*ACTION ITEM*: Only these lines of the data below are wanted: the one with "Ga2Mo5 (P2/m), no spin", the one with "Bi2NiHfO6 (R3)", and any lines between them, each repeated exactly.

[Items from a data source]
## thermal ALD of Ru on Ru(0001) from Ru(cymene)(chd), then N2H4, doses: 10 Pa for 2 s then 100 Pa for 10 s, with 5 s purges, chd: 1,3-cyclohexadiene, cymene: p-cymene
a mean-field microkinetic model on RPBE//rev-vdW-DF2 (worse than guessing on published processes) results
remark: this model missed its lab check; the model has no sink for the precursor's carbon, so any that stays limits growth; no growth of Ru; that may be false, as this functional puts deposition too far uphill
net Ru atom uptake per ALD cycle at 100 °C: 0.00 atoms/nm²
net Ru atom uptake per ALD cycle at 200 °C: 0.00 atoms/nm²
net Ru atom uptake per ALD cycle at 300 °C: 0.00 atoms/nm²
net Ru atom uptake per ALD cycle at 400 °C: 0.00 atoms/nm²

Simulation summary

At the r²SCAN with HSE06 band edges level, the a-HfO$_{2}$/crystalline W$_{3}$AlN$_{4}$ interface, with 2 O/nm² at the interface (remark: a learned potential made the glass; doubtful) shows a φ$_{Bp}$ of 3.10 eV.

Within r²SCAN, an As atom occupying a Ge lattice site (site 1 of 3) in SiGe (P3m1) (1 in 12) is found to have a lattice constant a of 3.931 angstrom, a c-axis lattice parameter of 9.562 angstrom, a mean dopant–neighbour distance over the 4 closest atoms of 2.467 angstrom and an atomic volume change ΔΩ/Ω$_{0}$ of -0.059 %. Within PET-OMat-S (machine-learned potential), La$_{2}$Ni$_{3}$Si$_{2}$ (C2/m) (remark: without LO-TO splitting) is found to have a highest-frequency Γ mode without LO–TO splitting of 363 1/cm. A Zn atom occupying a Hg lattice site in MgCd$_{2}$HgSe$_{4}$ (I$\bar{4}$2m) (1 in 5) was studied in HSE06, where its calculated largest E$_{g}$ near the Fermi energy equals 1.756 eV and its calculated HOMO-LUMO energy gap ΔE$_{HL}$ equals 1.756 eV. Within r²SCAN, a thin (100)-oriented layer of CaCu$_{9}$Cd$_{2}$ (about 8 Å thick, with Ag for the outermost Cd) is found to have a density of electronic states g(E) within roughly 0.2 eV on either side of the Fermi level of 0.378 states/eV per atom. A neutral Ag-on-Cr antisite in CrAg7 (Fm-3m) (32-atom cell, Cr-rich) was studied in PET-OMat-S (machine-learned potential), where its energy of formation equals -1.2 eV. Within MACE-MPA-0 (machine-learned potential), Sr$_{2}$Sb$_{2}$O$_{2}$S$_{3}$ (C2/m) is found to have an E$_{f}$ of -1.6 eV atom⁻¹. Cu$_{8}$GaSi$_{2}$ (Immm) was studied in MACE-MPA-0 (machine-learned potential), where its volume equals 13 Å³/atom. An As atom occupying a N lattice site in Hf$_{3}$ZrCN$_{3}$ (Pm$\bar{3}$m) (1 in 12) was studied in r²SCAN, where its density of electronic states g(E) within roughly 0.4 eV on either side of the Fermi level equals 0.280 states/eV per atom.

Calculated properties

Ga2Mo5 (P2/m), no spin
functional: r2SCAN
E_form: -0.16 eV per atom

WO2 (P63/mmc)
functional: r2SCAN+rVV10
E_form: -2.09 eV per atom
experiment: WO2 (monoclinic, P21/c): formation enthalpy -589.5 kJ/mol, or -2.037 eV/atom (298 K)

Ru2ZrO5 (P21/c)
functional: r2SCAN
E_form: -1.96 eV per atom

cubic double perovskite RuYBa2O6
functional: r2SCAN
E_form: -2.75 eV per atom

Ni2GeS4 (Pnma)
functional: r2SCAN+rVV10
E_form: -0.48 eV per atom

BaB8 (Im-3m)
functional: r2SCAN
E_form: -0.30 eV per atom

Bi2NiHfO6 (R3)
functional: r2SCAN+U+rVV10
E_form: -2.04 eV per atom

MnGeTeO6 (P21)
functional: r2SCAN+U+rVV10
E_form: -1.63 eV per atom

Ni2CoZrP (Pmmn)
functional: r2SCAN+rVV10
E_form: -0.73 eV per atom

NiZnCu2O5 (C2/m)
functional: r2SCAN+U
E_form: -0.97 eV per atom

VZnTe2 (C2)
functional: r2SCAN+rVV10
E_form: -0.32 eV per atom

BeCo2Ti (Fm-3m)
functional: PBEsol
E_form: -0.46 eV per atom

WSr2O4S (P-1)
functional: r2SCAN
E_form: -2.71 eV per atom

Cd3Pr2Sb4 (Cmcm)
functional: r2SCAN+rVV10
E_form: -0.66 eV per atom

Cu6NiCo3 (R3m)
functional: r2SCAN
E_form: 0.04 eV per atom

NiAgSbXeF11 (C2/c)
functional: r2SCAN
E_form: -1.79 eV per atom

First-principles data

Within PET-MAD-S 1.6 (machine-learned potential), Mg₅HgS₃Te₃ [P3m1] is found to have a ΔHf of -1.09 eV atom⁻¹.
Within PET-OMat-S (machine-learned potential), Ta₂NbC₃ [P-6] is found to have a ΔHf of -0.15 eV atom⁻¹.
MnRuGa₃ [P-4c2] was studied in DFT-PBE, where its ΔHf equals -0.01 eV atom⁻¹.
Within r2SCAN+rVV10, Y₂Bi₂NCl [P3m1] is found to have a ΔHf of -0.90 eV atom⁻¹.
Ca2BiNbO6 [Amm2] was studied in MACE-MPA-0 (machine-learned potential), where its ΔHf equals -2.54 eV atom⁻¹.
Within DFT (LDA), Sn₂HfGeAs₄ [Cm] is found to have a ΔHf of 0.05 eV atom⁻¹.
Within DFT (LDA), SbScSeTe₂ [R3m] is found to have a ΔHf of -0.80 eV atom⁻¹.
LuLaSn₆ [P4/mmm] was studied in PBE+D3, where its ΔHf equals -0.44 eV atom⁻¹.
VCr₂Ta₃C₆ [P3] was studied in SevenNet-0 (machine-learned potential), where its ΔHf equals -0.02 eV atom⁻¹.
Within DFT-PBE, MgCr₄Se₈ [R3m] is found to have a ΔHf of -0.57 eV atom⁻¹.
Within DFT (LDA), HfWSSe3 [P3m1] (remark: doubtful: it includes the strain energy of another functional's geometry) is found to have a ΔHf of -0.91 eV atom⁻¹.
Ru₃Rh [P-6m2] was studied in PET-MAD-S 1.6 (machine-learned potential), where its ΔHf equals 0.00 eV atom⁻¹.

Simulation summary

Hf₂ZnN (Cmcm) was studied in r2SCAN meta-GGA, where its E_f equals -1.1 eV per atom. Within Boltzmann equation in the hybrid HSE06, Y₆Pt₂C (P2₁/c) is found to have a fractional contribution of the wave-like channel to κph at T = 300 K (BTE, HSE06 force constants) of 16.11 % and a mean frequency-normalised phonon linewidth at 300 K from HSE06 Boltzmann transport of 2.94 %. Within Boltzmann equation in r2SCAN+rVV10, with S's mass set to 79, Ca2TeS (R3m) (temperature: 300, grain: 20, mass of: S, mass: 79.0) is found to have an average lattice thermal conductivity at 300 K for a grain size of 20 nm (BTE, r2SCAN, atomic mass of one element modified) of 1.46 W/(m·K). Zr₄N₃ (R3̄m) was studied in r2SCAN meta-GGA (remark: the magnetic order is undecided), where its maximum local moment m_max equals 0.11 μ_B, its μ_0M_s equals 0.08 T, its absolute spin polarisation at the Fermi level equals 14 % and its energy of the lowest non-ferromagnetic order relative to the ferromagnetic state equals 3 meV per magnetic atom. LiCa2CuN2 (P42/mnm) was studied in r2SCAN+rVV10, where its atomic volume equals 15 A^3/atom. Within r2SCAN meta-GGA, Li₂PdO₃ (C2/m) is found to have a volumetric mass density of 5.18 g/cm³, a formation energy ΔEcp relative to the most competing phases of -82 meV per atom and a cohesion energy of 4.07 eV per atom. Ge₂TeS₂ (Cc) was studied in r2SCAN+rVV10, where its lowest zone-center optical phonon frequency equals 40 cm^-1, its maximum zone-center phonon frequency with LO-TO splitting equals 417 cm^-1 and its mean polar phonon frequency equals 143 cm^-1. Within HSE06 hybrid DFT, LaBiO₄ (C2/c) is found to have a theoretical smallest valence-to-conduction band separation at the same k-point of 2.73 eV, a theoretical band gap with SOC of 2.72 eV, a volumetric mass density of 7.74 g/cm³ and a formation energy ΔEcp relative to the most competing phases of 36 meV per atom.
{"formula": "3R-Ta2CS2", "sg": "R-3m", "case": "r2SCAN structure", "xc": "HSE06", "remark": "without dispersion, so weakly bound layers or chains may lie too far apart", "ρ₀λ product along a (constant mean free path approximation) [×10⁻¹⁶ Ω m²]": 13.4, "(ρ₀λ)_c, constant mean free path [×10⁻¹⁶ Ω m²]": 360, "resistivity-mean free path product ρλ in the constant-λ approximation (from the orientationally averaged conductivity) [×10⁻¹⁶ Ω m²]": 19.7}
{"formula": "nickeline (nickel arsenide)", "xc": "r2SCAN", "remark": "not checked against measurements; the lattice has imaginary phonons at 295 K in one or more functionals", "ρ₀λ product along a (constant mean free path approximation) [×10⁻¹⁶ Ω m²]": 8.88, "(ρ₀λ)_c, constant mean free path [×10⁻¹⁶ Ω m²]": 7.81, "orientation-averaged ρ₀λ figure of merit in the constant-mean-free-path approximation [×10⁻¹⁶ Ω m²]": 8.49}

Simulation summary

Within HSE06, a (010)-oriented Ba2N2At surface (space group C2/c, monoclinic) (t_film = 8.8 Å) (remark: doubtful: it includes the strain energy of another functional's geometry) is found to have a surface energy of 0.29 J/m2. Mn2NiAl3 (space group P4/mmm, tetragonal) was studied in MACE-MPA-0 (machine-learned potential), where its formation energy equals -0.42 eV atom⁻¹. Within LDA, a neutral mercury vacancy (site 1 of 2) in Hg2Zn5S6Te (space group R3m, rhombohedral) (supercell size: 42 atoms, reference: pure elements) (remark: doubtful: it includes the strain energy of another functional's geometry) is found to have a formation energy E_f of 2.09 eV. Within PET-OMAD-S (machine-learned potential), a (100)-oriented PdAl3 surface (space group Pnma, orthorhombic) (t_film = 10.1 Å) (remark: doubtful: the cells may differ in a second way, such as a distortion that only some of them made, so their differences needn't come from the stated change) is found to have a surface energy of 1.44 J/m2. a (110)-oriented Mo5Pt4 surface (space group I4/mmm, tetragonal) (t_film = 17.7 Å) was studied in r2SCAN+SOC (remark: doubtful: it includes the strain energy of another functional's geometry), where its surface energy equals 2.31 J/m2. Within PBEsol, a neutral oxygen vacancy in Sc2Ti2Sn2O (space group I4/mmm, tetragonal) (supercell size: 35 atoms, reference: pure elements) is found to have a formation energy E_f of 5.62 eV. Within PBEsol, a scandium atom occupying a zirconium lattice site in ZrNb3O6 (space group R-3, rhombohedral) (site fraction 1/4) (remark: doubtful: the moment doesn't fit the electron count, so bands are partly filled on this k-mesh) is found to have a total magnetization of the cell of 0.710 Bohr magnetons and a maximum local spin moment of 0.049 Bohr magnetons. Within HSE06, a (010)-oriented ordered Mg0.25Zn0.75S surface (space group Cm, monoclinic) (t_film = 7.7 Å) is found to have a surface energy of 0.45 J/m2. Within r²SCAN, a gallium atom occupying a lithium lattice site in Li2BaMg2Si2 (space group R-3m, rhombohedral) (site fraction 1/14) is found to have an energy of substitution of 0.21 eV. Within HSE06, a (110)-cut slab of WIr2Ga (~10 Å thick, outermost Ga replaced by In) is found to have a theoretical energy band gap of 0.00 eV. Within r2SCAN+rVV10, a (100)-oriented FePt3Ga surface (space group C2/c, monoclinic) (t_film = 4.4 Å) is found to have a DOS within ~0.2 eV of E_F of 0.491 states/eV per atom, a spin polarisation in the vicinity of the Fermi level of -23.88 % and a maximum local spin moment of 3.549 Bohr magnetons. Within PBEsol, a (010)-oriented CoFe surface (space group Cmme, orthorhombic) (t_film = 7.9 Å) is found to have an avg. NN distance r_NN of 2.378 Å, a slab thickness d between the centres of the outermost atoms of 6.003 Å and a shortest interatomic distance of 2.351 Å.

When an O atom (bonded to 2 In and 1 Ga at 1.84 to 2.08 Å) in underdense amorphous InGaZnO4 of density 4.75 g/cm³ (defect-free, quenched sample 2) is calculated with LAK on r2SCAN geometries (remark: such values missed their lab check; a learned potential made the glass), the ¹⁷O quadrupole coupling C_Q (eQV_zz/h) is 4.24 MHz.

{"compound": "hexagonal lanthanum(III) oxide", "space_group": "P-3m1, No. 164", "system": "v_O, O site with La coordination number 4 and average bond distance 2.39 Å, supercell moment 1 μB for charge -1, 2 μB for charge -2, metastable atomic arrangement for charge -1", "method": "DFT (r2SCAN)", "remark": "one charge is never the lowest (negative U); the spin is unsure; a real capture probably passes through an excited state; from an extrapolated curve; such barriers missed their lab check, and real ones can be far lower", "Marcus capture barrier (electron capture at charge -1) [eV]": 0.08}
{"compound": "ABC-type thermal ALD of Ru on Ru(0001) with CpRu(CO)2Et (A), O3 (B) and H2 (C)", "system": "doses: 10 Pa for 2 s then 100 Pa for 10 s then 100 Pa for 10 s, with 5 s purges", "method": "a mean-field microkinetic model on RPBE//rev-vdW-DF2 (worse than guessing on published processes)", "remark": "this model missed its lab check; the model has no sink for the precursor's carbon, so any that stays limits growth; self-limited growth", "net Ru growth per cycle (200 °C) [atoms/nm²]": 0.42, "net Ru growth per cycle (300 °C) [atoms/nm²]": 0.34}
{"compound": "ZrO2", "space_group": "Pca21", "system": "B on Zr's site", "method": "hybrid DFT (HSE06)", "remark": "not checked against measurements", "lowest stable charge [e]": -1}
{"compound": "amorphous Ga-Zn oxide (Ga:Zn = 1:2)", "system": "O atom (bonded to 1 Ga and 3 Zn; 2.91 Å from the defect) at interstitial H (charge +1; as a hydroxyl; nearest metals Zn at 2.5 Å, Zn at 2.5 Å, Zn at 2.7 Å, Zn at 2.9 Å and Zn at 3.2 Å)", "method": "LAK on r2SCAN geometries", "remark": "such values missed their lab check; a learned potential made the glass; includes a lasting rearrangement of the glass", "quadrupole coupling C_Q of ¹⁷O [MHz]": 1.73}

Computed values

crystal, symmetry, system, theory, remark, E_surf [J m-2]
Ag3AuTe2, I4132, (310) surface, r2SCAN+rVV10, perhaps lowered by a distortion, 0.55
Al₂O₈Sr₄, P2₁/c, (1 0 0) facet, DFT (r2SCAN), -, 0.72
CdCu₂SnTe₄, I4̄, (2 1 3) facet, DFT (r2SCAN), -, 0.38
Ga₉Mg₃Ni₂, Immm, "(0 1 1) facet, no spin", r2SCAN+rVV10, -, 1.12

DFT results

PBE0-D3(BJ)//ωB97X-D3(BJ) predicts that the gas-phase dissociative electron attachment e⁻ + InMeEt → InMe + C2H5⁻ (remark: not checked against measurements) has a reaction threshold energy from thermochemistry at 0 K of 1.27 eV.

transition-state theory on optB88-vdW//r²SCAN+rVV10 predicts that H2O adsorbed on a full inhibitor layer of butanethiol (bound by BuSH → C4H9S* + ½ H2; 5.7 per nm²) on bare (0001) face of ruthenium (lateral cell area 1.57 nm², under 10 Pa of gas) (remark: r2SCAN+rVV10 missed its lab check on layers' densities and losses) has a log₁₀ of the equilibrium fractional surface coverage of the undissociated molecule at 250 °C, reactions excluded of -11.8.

*FINISHED EXERCISE*:
Ga2Mo5 (P2/m), no spin
functional: r2SCAN
E_form: -0.16 eV per atom

WO2 (P63/mmc)
functional: r2SCAN+rVV10
E_form: -2.09 eV per atom
experiment: WO2 (monoclinic, P21/c): formation enthalpy -589.5 kJ/mol, or -2.037 eV/atom (298 K)

Ru2ZrO5 (P21/c)
functional: r2SCAN
E_form: -1.96 eV per atom

cubic double perovskite RuYBa2O6
functional: r2SCAN
E_form: -2.75 eV per atom

Ni2GeS4 (Pnma)
functional: r2SCAN+rVV10
E_form: -0.48 eV per atom

BaB8 (Im-3m)
functional: r2SCAN
E_form: -0.30 eV per atom

Bi2NiHfO6 (R3)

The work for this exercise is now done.